> [WHAT YOU NEED TO DO]
For each line of the data below that contains "amorphous", return that line.

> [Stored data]
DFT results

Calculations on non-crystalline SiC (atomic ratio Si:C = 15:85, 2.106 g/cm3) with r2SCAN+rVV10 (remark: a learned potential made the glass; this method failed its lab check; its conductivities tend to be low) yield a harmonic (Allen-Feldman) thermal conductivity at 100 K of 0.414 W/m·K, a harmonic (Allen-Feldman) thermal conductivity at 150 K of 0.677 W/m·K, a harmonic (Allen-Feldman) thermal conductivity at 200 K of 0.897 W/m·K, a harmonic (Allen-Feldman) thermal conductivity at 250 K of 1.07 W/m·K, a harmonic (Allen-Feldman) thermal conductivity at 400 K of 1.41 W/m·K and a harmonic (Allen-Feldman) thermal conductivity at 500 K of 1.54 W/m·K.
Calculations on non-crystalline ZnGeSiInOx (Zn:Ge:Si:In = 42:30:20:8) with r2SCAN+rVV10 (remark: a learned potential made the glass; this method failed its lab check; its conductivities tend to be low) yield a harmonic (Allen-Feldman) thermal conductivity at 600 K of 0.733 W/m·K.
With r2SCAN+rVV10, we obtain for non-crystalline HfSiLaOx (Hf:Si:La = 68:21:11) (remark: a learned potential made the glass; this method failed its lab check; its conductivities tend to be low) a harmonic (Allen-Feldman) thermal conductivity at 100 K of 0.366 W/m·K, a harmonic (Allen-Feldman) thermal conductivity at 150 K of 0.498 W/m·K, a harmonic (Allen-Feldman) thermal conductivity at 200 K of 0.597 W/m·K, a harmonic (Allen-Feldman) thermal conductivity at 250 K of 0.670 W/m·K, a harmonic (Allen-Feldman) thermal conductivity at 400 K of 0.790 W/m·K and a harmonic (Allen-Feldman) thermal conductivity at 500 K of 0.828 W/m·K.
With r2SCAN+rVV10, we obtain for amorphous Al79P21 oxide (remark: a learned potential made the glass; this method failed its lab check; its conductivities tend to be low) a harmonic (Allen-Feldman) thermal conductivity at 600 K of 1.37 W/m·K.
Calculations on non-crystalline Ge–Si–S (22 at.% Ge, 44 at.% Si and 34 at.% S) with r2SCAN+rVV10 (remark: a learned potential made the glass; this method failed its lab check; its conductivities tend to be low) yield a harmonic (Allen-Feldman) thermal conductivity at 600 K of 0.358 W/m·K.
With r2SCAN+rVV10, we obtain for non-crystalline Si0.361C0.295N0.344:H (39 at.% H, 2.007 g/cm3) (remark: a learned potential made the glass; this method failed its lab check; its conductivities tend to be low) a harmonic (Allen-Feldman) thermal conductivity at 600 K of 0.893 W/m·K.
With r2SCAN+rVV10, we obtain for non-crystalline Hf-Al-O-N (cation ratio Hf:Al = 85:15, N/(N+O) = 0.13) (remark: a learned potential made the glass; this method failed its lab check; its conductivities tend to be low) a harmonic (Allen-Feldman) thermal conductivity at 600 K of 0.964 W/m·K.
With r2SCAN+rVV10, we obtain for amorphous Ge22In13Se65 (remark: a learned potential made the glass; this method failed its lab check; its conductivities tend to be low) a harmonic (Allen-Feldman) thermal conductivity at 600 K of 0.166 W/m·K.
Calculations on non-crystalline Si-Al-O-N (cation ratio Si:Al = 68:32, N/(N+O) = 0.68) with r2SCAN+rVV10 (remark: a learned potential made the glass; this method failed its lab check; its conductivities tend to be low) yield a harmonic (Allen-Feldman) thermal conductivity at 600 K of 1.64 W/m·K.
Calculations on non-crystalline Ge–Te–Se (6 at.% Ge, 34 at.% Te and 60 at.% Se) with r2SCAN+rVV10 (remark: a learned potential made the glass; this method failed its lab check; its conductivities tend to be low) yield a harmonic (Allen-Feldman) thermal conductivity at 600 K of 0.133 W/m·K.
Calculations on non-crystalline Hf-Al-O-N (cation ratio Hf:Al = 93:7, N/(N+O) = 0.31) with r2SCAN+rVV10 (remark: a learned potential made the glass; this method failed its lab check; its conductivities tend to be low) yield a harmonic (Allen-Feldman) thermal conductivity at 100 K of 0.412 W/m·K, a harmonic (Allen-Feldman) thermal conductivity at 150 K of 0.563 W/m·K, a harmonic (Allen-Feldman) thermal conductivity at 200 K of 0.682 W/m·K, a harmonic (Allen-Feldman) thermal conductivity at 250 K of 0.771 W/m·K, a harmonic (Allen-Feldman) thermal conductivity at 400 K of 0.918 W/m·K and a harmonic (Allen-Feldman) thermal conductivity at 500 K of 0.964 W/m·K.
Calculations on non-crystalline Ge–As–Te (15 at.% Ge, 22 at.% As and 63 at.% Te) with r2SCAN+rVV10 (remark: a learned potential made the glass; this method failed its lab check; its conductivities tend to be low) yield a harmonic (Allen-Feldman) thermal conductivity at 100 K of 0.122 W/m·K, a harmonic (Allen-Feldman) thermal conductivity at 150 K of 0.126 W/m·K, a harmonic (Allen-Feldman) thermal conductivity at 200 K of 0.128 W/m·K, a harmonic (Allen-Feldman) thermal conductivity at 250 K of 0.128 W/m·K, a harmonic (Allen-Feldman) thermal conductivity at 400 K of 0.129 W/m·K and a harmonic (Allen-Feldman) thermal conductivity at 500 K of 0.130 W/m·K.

> [TASK SOLUTION]
With r2SCAN+rVV10, we obtain for amorphous Al79P21 oxide (remark: a learned potential made the glass; this method failed its lab check; its conductivities tend to be low) a harmonic (Allen-Feldman) thermal conductivity at 600 K of 1.37 W/m·K.
With r2SCAN+rVV10, we obtain for amorphous Ge22In13Se65 (remark: a learned potential made the glass; this method failed its lab check; its conductivities tend to be low) a harmonic (Allen-Feldman) thermal conductivity at 600 K of 0.166 W/m·K.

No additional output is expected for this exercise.